- [ABOUT THIS TASK]: The records below should be set down in full, please, without any change.

Stored data
Content starts

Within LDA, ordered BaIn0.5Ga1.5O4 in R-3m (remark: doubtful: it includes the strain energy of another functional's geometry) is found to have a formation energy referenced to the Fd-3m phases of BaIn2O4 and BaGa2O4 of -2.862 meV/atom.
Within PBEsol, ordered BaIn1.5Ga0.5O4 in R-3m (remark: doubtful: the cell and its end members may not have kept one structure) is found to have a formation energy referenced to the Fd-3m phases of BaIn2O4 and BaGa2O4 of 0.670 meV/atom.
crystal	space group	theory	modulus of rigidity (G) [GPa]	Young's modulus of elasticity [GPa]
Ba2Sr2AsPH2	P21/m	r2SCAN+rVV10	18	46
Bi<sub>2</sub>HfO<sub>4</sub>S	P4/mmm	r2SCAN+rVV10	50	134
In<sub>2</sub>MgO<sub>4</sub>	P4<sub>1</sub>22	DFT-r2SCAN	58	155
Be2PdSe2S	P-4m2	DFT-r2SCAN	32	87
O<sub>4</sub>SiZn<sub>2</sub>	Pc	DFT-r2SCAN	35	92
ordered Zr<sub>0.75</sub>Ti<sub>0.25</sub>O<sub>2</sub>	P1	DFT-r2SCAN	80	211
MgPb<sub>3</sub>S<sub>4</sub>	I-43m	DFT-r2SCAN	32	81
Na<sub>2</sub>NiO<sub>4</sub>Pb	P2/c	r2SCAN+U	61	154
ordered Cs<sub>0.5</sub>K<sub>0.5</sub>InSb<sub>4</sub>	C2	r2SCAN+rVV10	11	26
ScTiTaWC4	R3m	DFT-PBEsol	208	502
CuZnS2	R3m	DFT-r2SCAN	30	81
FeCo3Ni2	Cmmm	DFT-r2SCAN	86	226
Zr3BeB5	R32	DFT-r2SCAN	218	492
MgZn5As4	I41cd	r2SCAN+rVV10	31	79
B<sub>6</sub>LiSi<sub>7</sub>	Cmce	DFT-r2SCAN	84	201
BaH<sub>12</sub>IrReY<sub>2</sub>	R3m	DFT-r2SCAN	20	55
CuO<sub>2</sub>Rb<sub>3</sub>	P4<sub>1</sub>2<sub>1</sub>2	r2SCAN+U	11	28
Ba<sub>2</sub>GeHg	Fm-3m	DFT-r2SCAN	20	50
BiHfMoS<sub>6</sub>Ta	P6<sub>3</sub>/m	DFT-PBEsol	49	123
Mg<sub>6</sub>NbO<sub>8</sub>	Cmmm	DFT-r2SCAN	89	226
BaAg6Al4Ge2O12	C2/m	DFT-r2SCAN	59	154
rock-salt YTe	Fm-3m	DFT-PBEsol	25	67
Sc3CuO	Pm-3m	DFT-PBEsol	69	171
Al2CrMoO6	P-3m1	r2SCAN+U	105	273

Content ends

- [OUTPUT OF THE TASK]:
Within LDA, ordered BaIn0.5Ga1.5O4 in R-3m (remark: doubtful: it includes the strain energy of another functional's geometry) is found to have a formation energy referenced to the Fd-3m phases of BaIn2O4 and BaGa2O4 of -2.862 meV/atom.
Within PBEsol, ordered BaIn1.5Ga0.5O4 in R-3m (remark: doubtful: the cell and its end members may not have kept one structure) is found to have a formation energy referenced to the Fd-3m phases of BaIn2O4 and BaGa2O4 of 0.670 meV/atom.
crystal	space group	theory	modulus of rigidity (G) [GPa]	Young's modulus of elasticity [GPa]
Ba2Sr2AsPH2	P21/m	r2SCAN+rVV10	18	46
Bi<sub>2</sub>HfO<sub>4</sub>S	P4/mmm	r2SCAN+rVV10	50	134
In<sub>2</sub>MgO<sub>4</sub>	P4<sub>1</sub>22	DFT-r2SCAN	58	155
Be2PdSe2S	P-4m2	DFT-r2SCAN	32	87
O<sub>4</sub>SiZn<sub>2</sub>	Pc	DFT-r2SCAN	35	92
ordered Zr<sub>0.75</sub>Ti<sub>0.25</sub>O<sub>2</sub>	P1	DFT-r2SCAN	80	211
MgPb<sub>3</sub>S<sub>4</sub>	I-43m	DFT-r2SCAN	32	81
Na<sub>2</sub>NiO<sub>4</sub>Pb	P2/c	r2SCAN+U	61	154
ordered Cs<sub>0.5</sub>K<sub>0.5</sub>InSb<sub>4</sub>	C2	r2SCAN+rVV10	11	26
ScTiTaWC4	R3m	DFT-PBEsol	208	502
CuZnS2	R3m	DFT-r2SCAN	30	81
FeCo3Ni2	Cmmm	DFT-r2SCAN	86	226
Zr3BeB5	R32	DFT-r2SCAN	218	492
MgZn5As4	I41cd	r2SCAN+rVV10	31	79
B<sub>6</sub>LiSi<sub>7</sub>	Cmce	DFT-r2SCAN	84	201
BaH<sub>12</sub>IrReY<sub>2</sub>	R3m	DFT-r2SCAN	20	55
CuO<sub>2</sub>Rb<sub>3</sub>	P4<sub>1</sub>2<sub>1</sub>2	r2SCAN+U	11	28
Ba<sub>2</sub>GeHg	Fm-3m	DFT-r2SCAN	20	50
BiHfMoS<sub>6</sub>Ta	P6<sub>3</sub>/m	DFT-PBEsol	49	123
Mg<sub>6</sub>NbO<sub>8</sub>	Cmmm	DFT-r2SCAN	89	226
BaAg6Al4Ge2O12	C2/m	DFT-r2SCAN	59	154
rock-salt YTe	Fm-3m	DFT-PBEsol	25	67
Sc3CuO	Pm-3m	DFT-PBEsol	69	171
Al2CrMoO6	P-3m1	r2SCAN+U	105	273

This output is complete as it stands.